- What the task asks -
Report, from the records below, every line where the word "structures" appears.

- Input for this task -
Relaxed surfaces of SrFe2S4 (I422)

Miller indices refer to the conventional cell with roughly a = 7.5 Å, c = 5.6 Å. A slab's termination, or an adsorbate's site, needn't be the most stable one. Unless it was free, the lattice is the bulk crystal's, which may come from another functional.

A (100) slab (6 Fe, 12 S and 3 Sr atoms), relaxed in r2SCAN:
21
Lattice="5.62 0 0 0 7.551 0 0 0 25.4149" pbc="T T F"
S 1.449 1.338 7.677
S 4.171 6.213 7.677
Fe 0 0 8.775
Fe 2.81 0 8.844
Sr 2.81 3.775 9.084
S 4.242 1.223 10.082
S 1.378 6.328 10.082
S 1.406 2.53 11.492
S 4.214 5.021 11.492
Sr 0 0 12.707
Fe 0 3.775 12.707
Fe 2.81 3.775 12.707
S 4.214 2.53 13.923
S 1.406 5.021 13.923
S 1.378 1.223 15.333
S 4.242 6.328 15.333
Sr 2.81 3.775 16.331
Fe 0 0 16.64
Fe 2.81 0 16.571
S 4.171 1.338 17.738
S 1.449 6.213 17.738

A (310) slab (10 Fe, 20 S and 5 Sr atoms), relaxed in r2SCAN with the first 12 atoms held:
35
Lattice="5.62 0 0 2.81 11.9391 0 0 0 28.068" pbc="T T F"
S 7.025 6.799 12.425
S 1.405 2.803 12.476
Sr 0 0 12.84
S 4.215 9.137 13.204
S 4.215 5.14 13.255
Fe 2.81 3.582 14.034
Fe 5.62 3.582 14.034
S 4.215 2.023 14.813
S 7.025 9.966 14.863
Sr 5.62 7.163 15.228
S 1.405 0.364 15.643
S 1.405 4.361 15.592
S 4.115 0.456 7.598
S 1.406 3.069 8.385
Sr 5.552 9.9 8.645
Fe 5.573 1.464 9.033
Fe 2.774 1.461 9.109
S 4.185 7.565 9.941
S 4.139 11.91 10.013
S 4.218 2.196 10.639
Sr 2.738 4.801 10.668
S 7.042 9.988 10.988
Fe 2.829 8.351 11.644
Fe 5.591 8.338 11.652
Fe 5.622 10.737 16.445
Fe 2.802 10.733 16.483
S 4.22 5.069 17.197
S 4.233 9.165 17.155
Sr 2.83 2.339 17.464
S 6.992 11.596 17.985
S 7.037 7.185 18.08
Fe 5.663 5.607 18.844
Fe 2.849 5.727 18.861
S 1.529 4.067 19.545
S 4.243 6.21 20.417

A (310) slab (10 Fe, 20 S and 5 Sr atoms, net moment 0.4 μB), relaxed in r2SCAN with the first 12 atoms held:
35
Lattice="5.62 0 0 2.81 11.9391 0 0 0 28.068" pbc="T T F"
S 7.025 6.799 12.425
S 1.405 2.803 12.476
Sr 0 0 12.84
S 4.215 9.137 13.204
S 4.215 5.14 13.255
Fe 2.81 3.582 14.034
Fe 5.62 3.582 14.034
S 4.215 2.023 14.813
S 7.025 9.966 14.863
Sr 5.62 7.163 15.228
S 1.405 0.364 15.643
S 1.405 4.361 15.592
S 4.125 0.45 7.594
S 1.417 3.067 8.387
Sr 5.557 9.913 8.627
Fe 5.583 1.46 9.031
Fe 2.784 1.456 9.108
S 4.194 7.567 9.947
S 4.149 11.906 10.015
S 4.227 2.189 10.639
Sr 2.742 4.786 10.67
S 7.045 9.979 10.981
Fe 2.832 8.348 11.645
Fe 5.595 8.339 11.653
Fe 5.619 10.737 16.446
Fe 2.8 10.737 16.483
S 4.23 5.055 17.194
S 4.228 9.17 17.156
Sr 2.825 2.347 17.47
S 6.99 11.6 17.983
S 7.02 7.215 18.062
Fe 5.659 5.644 18.839
Fe 2.844 5.743 18.834
S 1.506 4.091 19.525
S 4.253 6.31 20.37
Relaxed point defects in Ag2GeS3 (Cmc21)

Each is one defect in a periodic cell, named by the atoms that it adds and removes. Nearby atoms may have rearranged, and its site needn't be the most stable one. Unless it was free, the lattice is the bulk crystal's, which may come from another functional.

P in place of one S atom (Ag16Ge8PS23, charge -1), relaxed in r2SCAN:
48
Lattice="0 7.0367 -6.4485 0 7.0367 6.4485 11.8284 0 0" pbc="T T T"
S 5.916 8.058 -4.275
S 4.063 4.906 -3.954
S 1.835 8.405 -4.003
S 10 8.411 -4.007
S 7.776 4.902 -3.945
Ge 5.919 5.92 -3.411
Ge 0.004 9.426 -3.294
Ag 1.813 6.025 -3.224
Ag 10.021 6.033 -3.218
Ag 4.008 9.491 -3.218
Ag 7.825 9.489 -3.214
S 0.009 2.547 -1.089
S 5.924 6.032 -1.062
P 0.008 9.427 -0.989
S 4.068 2.148 -0.711
S 7.771 2.142 -0.723
S 1.861 5.683 -0.713
S 9.971 5.677 -0.704
S 4.056 9.174 -0.699
S 7.784 9.171 -0.699
S 1.832 12.731 -0.715
S 10.01 12.732 -0.706
Ge 5.92 1.126 -0.176
Ge 0.005 4.659 -0.172
Ge 5.92 8.172 -0.18
Ge 0.009 11.578 -0.23
Ag 1.795 1.059 -0.039
Ag 10.041 1.06 -0.04
Ag 4.072 4.566 -0.003
Ag 7.757 4.556 0.004
Ag 1.801 8.142 0
Ag 10.043 8.13 -0.014
Ag 4.025 11.604 -0.035
Ag 7.817 11.602 -0.029
S 0 4.506 2.143
S 5.91 8.045 2.175
S 0.001 11.559 2.156
S 4.071 4.881 2.514
S 7.766 4.878 2.52
S 1.859 8.38 2.542
S 9.982 8.382 2.531
Ge 0.005 9.446 3.023
Ge 5.918 5.912 3.053
Ag 1.811 5.951 3.231
Ag 10.024 5.956 3.239
Ag 4.058 9.536 3.222
Ag 7.778 9.527 3.211
S 5.925 6.023 5.404

P in place of one S atom (Ag16Ge8PS23, charge +1), loosely relaxed in r2SCAN:
48
Lattice="0 7.0367 -6.4485 0 7.0367 6.4485 11.8284 0 0" pbc="T T T"
S 5.894 8.085 -4.308
S 11.824 4.566 -4.17
S 7.724 4.894 -3.993
S 4.021 4.982 -3.992
S 1.846 8.442 -4.014
S 9.972 8.475 -3.798
Ge 5.9 5.955 -3.429
Ge 0.015 9.514 -3.382
Ag 9.886 6.035 -3.297
Ag 1.854 6.105 -3.208
Ag 4.059 9.52 -3.199
Ag 7.703 9.542 -3.204
S 5.945 6.003 -1.083
P 0.605 9.777 -1.081
S 4.266 2.27 -0.958
S 11.799 2.514 -0.998
S 1.649 11.698 -0.957
S 9.935 5.636 -0.795
S 7.85 2.116 -0.704
S 1.834 5.656 -0.737
S 4.075 9.068 -0.714
S 7.805 9.198 -0.704
S 9.876 12.797 -0.691
Ge 5.972 1.142 -0.191
Ge 11.789 4.669 -0.181
Ge 5.966 8.121 -0.195
Ag 7.631 11.636 -0.057
Ag 7.743 4.528 0.005
Ag 4.056 4.59 0.009
Ag 4.217 11.452 0.024
Ag 2.131 1.87 0.065
Ag 1.787 8.003 0.123
Ge 11.407 11.479 0.051
Ag 9.994 1.074 0.176
Ag 9.682 7.804 0.25
S 11.771 4.584 2.13
S 5.972 8.033 2.135
S 4.047 4.893 2.509
S 7.75 4.891 2.51
S 1.857 8.382 2.632
S 9.955 8.462 2.603
Ge 5.901 5.924 3.041
Ag 4.102 9.579 2.954
Ge 0.001 9.436 3.122
Ag 1.839 5.99 3.239
Ag 9.948 6.009 3.229
Ag 7.71 9.58 3.275
S 5.825 6.054 5.376

P in place of one S atom (Ag16Ge8PS23, atomic moments summing to 0.7 μB), relaxed in r2SCAN:
48
Lattice="0 7.0367 -6.4485 0 7.0367 6.4485 11.8284 0 0" pbc="T T T"
S 5.909 8.054 -4.28
S 4.071 4.894 -3.956
S 1.83 8.402 -3.98
S 9.98 8.423 -3.991
S 7.774 4.892 -3.943
Ge 5.921 5.919 -3.413
Ge 11.822 9.441 -3.336
Ag 1.849 6.006 -3.239
Ag 9.996 6.031 -3.237
Ag 4.019 9.499 -3.242
Ag 7.786 9.506 -3.227
S 0.016 2.522 -1.069
S 5.926 6.029 -1.061
P 0.006 9.419 -0.99
S 4.058 2.153 -0.712
S 7.775 2.159 -0.704
S 1.868 5.659 -0.732
S 9.978 5.658 -0.73
S 4.067 9.184 -0.726
S 7.775 9.196 -0.713
S 1.851 12.677 -0.712
S 10.001 12.696 -0.714
Ge 5.917 1.133 -0.174
Ge 0.01 4.646 -0.173
Ge 5.921 8.156 -0.178
Ge 0.004 11.593 -0.188
Ag 1.826 1.011 -0.025
Ag 10.018 1.026 -0.034
Ag 4.084 4.566 0.024
Ag 7.755 4.575 0.029
Ag 1.817 8.096 -0.019
Ag 10.013 8.091 -0.038
Ag 4.077 11.599 -0.021
Ag 7.785 11.62 -0.012
S 0.005 4.529 2.148
S 5.913 8.053 2.166
S 0 11.57 2.174
S 4.062 4.895 2.525
S 7.773 4.893 2.532
S 1.852 8.402 2.51
S 9.985 8.413 2.499
Ge 5.917 5.923 3.049
Ge 0.005 9.458 3.044
Ag 1.817 5.994 3.246
Ag 10.023 6.001 3.234
Ag 4.063 9.533 3.23
Ag 7.768 9.525 3.241
S 5.928 6.042 5.396

Relaxed structures: Pm-3m Cu3Au(100) on P-1 Nb2Se9(001)

5 cells of Cu3Au(100) on 1 of Nb2Se9(001), with [02-1] along [100]; the film is strained by +1.8% and −2.7% in the plane and +0.8% along its normal. The learned potential PET-MAD placed the film on the substrate, for up to three pairs of terminations. DFT then relaxed up to 6 Å on each side of the interface, with the rest of the substrate held and the rest of the film rigid, and the same atoms of each slab alone.

The slab of P-1 Nb2Se9(001) alone (12 Nb and 54 Se atoms), relaxed in r2SCAN+rVV10:
66
Lattice="8.2038 0 0 -0.3284 8.3788 0 0 0 40.96" pbc="T T F"
Se 6.632 2.851 6.749
Se 4.675 4.086 6.703
Se 4.175 0.456 8.627
Nb 5.068 2.656 8.748
Se 1.272 1.839 8.783
Se 2.613 3.654 9.463
Se 7.257 2.112 10.024
Nb 2.874 1.456 10.941
Se 1.624 7.335 10.954
Se 5.158 2.912 11.296
Se 3.614 7.69 12.095
Se 0.768 2.373 12.226
Se 7.099 7.564 12.873
Nb 1.726 0.139 13.289
Se 2.809 2.484 13.414
Se 6.255 0.404 14.517
Se 5.1 5.219 14.739
Se 1.556 6.188 14.71
Se 7.135 4.107 14.828
Nb 7.185 6.673 15.471
Se 0.462 0.718 15.595
Se 2.603 8.114 15.615
Se 4.873 2.207 17.031
Se 2.404 3.19 17.012
Nb 6.026 4.631 17.155
Se 6.077 7.197 17.798
Se 3.451 5.116 17.917
Se -0.092 6.084 17.887
Se 7.284 2.521 18.11
Se 2.609 0.326 19.275
Nb 3.589 2.774 19.329
Se 6.09 3.762 19.749
Se 4.573 0.605 20.489
Se 1.398 3.684 20.472
Se 8.084 0.526 21.212
Nb 2.382 1.514 21.632
Se 3.361 3.963 21.686
Se 6.89 1.768 22.852
Se 2.191 7.551 23.044
Se 5.734 6.583 23.074
Se 7.77 5.47 23.163
Nb 7.82 8.036 23.806
Se 3.567 1.099 23.95
Se 1.097 2.082 23.93
Se 3.039 4.553 25.346
Se 5.508 3.57 25.366
Nb 6.661 5.995 25.49
Se 7.04 0.181 26.133
Se 0.543 7.448 26.222
Se 4.086 6.48 26.252
Se 7.919 3.884 26.444
Se 3.164 1.817 27.57
Nb 4.234 4.154 27.647
Se 6.739 5.111 28.089
Se 5.195 1.914 28.776
Se 2.03 4.976 28.895
Se 0.852 1.385 29.714
Se 4.051 5.301 30
Nb 3.108 2.826 30.078
Se 6.904 2.278 31.007
Se 3.341 0.654 31.545
Nb 0.906 1.681 32.246
Se 4.708 2.475 32.233
Se 1.885 3.843 32.358
Se 7.556 1.393 34.236
Se 1.337 0.21 34.257

The strained slab of Pm-3m Cu3Au(100) alone (20 Au and 60 Cu atoms), relaxed in r2SCAN+rVV10:
80
Lattice="8.2038 0 0 -0.3284 8.3788 0 0 0 26.88" pbc="T T F"
Cu 1.597 0.772 6.829
Cu 4.813 2.448 6.829
Cu 8.029 4.124 6.829
Cu 3.041 5.799 6.829
Cu 6.256 7.475 6.829
Cu 7.306 1.61 6.857
Cu 2.319 3.286 6.857
Cu 5.534 4.962 6.857
Cu 0.546 6.638 6.857
Cu 3.762 8.313 6.857
Cu 5.698 0.773 8.666
Au 3.204 1.611 8.68
Cu 0.711 2.449 8.666
Au 6.42 3.287 8.68
Cu 3.926 4.124 8.666
Au 1.432 4.962 8.68
Cu 7.142 5.8 8.666
Au 4.648 6.638 8.68
Cu 2.154 7.476 8.666
Au 7.864 8.314 8.68
Cu 1.596 0.774 10.583
Cu 7.306 1.611 10.583
Cu 4.812 2.45 10.583
Cu 2.318 3.287 10.583
Cu 8.028 4.126 10.583
Cu 5.534 4.963 10.583
Cu 3.04 5.801 10.583
Cu 0.546 6.639 10.583
Cu 6.256 7.477 10.583
Cu 3.762 8.314 10.583
Cu 5.698 0.774 12.487
Au 3.204 1.612 12.487
Cu 0.71 2.45 12.487
Au 6.42 3.288 12.487
Cu 3.926 4.126 12.487
Au 1.432 4.964 12.487
Cu 7.142 5.801 12.487
Au 4.648 6.639 12.487
Cu 2.154 7.477 12.487
Au 7.864 8.315 12.487
Cu 1.596 0.774 14.365
Cu 7.306 1.612 14.365
Cu 4.812 2.45 14.365
Cu 2.318 3.288 14.365
Cu 8.028 4.126 14.365
Cu 5.534 4.964 14.365
Cu 3.04 5.801 14.365
Cu 0.546 6.639 14.365
Cu 6.256 7.477 14.365
Cu 3.762 8.315 14.365
Cu 5.7 0.774 16.232
Au 3.205 1.611 16.223
Cu 0.712 2.449 16.232
Au 6.421 3.287 16.223
Cu 3.928 4.125 16.232
Au 1.433 4.963 16.223
Cu 7.144 5.801 16.232
Au 4.649 6.638 16.223
Cu 2.155 7.477 16.232
Au 7.865 8.314 16.223
Cu 1.598 0.772 18.103
Cu 7.312 1.611 18.091
Cu 4.814 2.448 18.103
Cu 2.324 3.286 18.091
Cu 8.03 4.123 18.103
Cu 5.54 4.962 18.091
Cu 3.042 5.799 18.103
Cu 0.552 6.638 18.091
Cu 6.258 7.475 18.103
Cu 3.768 8.314 18.091
Cu 5.702 0.769 19.835
Cu 0.714 2.445 19.835
Cu 3.93 4.12 19.835
Cu 7.146 5.796 19.835
Cu 2.158 7.472 19.835
Au 3.206 1.606 19.973
Au 6.422 3.282 19.973
Au 1.434 4.957 19.973
Au 4.65 6.633 19.973
Au 7.866 8.309 19.973
Relaxed point defects in CoSi (P213)

Each is one defect in a periodic cell, named by the atoms that it adds and removes. Nearby atoms may have rearranged, and its site needn't be the most stable one. Unless it was free, the lattice is the bulk crystal's, which may come from another functional.

One interstitial P atom (Co32PSi32), relaxed in r2SCAN with the lattice free:
65
Lattice="-8.7987 0.032 0.0036 -0.0035 -0.0101 8.8642 8.7635 8.847 8.8504" pbc="T T T"
Co 0.438 0.45 0.461
Si -7.039 1.805 1.823
Si -2.59 1.806 1.796
Si -0.436 0.409 2.628
Si -4.791 0.519 2.679
Co -1.716 1.725 3.988
Co -6.149 1.772 4.025
Si 0.41 2.613 4.005
Si -3.84 2.451 4.17
Si -1.761 4.013 4.849
Co -3.933 0.385 4.934
Co -8.355 0.464 4.9
Si 2.461 3.939 4.985
Co -3.91 4.896 5.03
Si -7.035 1.769 6.247
Co -4.865 2.625 6.208
Co -0.451 2.637 6.177
Si 1.764 6.224 6.231
Si -2.614 6.253 6.244
Si -2.581 1.745 6.263
Si -4.815 0.384 7.075
Si -0.414 0.374 7.059
Co -2.617 3.91 7.065
Co 1.686 3.958 7.098
Si -0.447 4.835 7.051
Si 3.955 4.803 7.051
Co -6.174 1.728 8.382
Co -1.739 1.717 8.404
Si -3.981 2.587 8.409
Si 0.366 2.582 8.427
Co -1.775 6.2 8.386
Si 0.36 7.055 8.441
Si 4.804 7.077 8.419
Co 2.667 6.154 8.485
Si 2.495 3.815 9.146
Co -3.834 4.811 9.1
Si -1.753 3.986 9.244
Co -3.92 0.492 9.322
Co 0.421 4.873 9.319
Si 6.962 8.424 9.256
Si 2.538 8.5 9.251
Si 3.545 5.346 10.517
Co -4.865 2.666 10.613
Co -0.454 2.664 10.625
Si 6.114 6.194 10.638
Co -0.558 7.135 10.613
Co 3.903 7.382 10.574
Si 1.539 6.418 10.678
Co -2.677 3.933 11.549
Co 1.767 3.977 11.487
Si -0.453 4.833 11.486
Co 6.097 8.389 11.534
Co 1.676 8.467 11.57
P 3.942 4.205 12.158
Co -1.79 6.177 12.807
Co 2.62 6.184 12.781
Si 4.779 7.036 12.883
Si 0.359 7.068 12.893
Co 0.426 4.884 13.734
Si 2.568 8.424 13.706
Si 6.988 8.388 13.696
Co -0.479 7.085 15.048
Co 3.882 7.074 15.051
Co 6.117 8.368 15.947
Co 1.697 8.363 15.976
Relaxed structures: AgSiP

In AgSiP, every P atom was replaced by As or Sb. Each began in the structure of AgSiP, and the atoms and the lattice relaxed within its symmetry.

AgSiP (R3m), relaxed in r2SCAN (VASP):
{"group": "R3m", "cell": {"a": 3.477, "c": 17.708}, "sites": [["Ag", "3a", 0, 0, 0.0001], ["P", "3a", 0, 0, 0.8627], ["Si", "3a", 0, 0, 0.1366]]}

AgSiP (R3m), relaxed in vdW-DF3-opt2 (Quantum ESPRESSO):
{"group": "R3m", "cell": {"a": 3.471, "c": 17.783}, "sites": [["Ag", "3a", 0, 0, 0], ["P", "3a", 0, 0, 0.1367], ["Si", "3a", 0, 0, 0.8639]]}

AgSiP (R3m), relaxed in r2SCAN+D4 (VASP):
{"group": "R3m", "cell": {"a": 3.457, "c": 17.666}, "sites": [["Ag", "3a", 0, 0, 0], ["P", "3a", 0, 0, 0.1372], ["Si", "3a", 0, 0, 0.8635]]}

AgSiAs (R3m), relaxed in PBEsol (Quantum ESPRESSO):
{"group": "R3m", "cell": {"a": 3.598, "c": 18.101}, "sites": [["Ag", "3a", 0, 0, 0.998], ["As", "3a", 0, 0, 0.1365], ["Si", "3a", 0, 0, 0.8661]]}

AgSiAs (R3m), relaxed in vdW-DF3-opt2 (Quantum ESPRESSO):
{"group": "R3m", "cell": {"a": 3.632, "c": 18.271}, "sites": [["Ag", "3a", 0, 0, 0.0022], ["As", "3a", 0, 0, 0.8632], ["Si", "3a", 0, 0, 0.134]]}

AgSiAs (R3m), relaxed in r2SCAN+D4 (VASP):
{"group": "R3m", "cell": {"a": 3.607, "c": 18.123}, "sites": [["Ag", "3a", 0, 0, 0.0021], ["As", "3a", 0, 0, 0.8629], ["Si", "3a", 0, 0, 0.1344]]}

AgSiSb (R3m), relaxed in PBEsol (Quantum ESPRESSO):
{"group": "R3m", "cell": {"a": 3.911, "c": 18.842}, "sites": [["Ag", "3a", 0, 0, 0.9955], ["Sb", "3a", 0, 0, 0.1364], ["Si", "3a", 0, 0, 0.8687]]}

AgSiSb (R3m), relaxed in vdW-DF3-opt2 (Quantum ESPRESSO):
{"group": "R3m", "cell": {"a": 3.94, "c": 19.023}, "sites": [["Ag", "3a", 0, 0, 0.0046], ["Sb", "3a", 0, 0, 0.8634], ["Si", "3a", 0, 0, 0.1314]]}

AgSiSb (R3m), relaxed in r2SCAN+D4 (VASP):
{"group": "R3m", "cell": {"a": 3.927, "c": 18.912}, "sites": [["Ag", "3a", 0, 0, 0.9954], ["Sb", "3a", 0, 0, 0.1368], ["Si", "3a", 0, 0, 0.8684]]}

AgSiAs (R3m), held on the lattice of AgSiP, relaxed in r2SCAN (VASP):
{"group": "R3m", "cell": {"a": 3.477, "c": 17.708}, "sites": [["Ag", "3a", 0, 0, 0.0018], ["As", "3a", 0, 0, 0.8639], ["Si", "3a", 0, 0, 0.1337]]}

AgSiAs (R3m), held on the lattice of AgSiP, relaxed in PBEsol (Quantum ESPRESSO):
{"group": "R3m", "cell": {"a": 3.441, "c": 17.635}, "sites": [["Ag", "3a", 0, 0, 0.0017], ["As", "3a", 0, 0, 0.8648], ["Si", "3a", 0, 0, 0.1328]]}

AgSiAs (R3m), held on the lattice of AgSiP, relaxed in vdW-DF3-opt2 (Quantum ESPRESSO):
{"group": "R3m", "cell": {"a": 3.471, "c": 17.782}, "sites": [["Ag", "3a", 0, 0, 0.9981], ["As", "3a", 0, 0, 0.1355], ["Si", "3a", 0, 0, 0.867]]}

AgSiAs (R3m), held on the lattice of AgSiP, relaxed in r2SCAN+D4 (VASP):
{"group": "R3m", "cell": {"a": 3.457, "c": 17.665}, "sites": [["Ag", "3a", 0, 0, 0.0017], ["As", "3a", 0, 0, 0.8641], ["Si", "3a", 0, 0, 0.1336]]}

- Output below -
Relaxed structures: Pm-3m Cu3Au(100) on P-1 Nb2Se9(001)
Relaxed structures: AgSiP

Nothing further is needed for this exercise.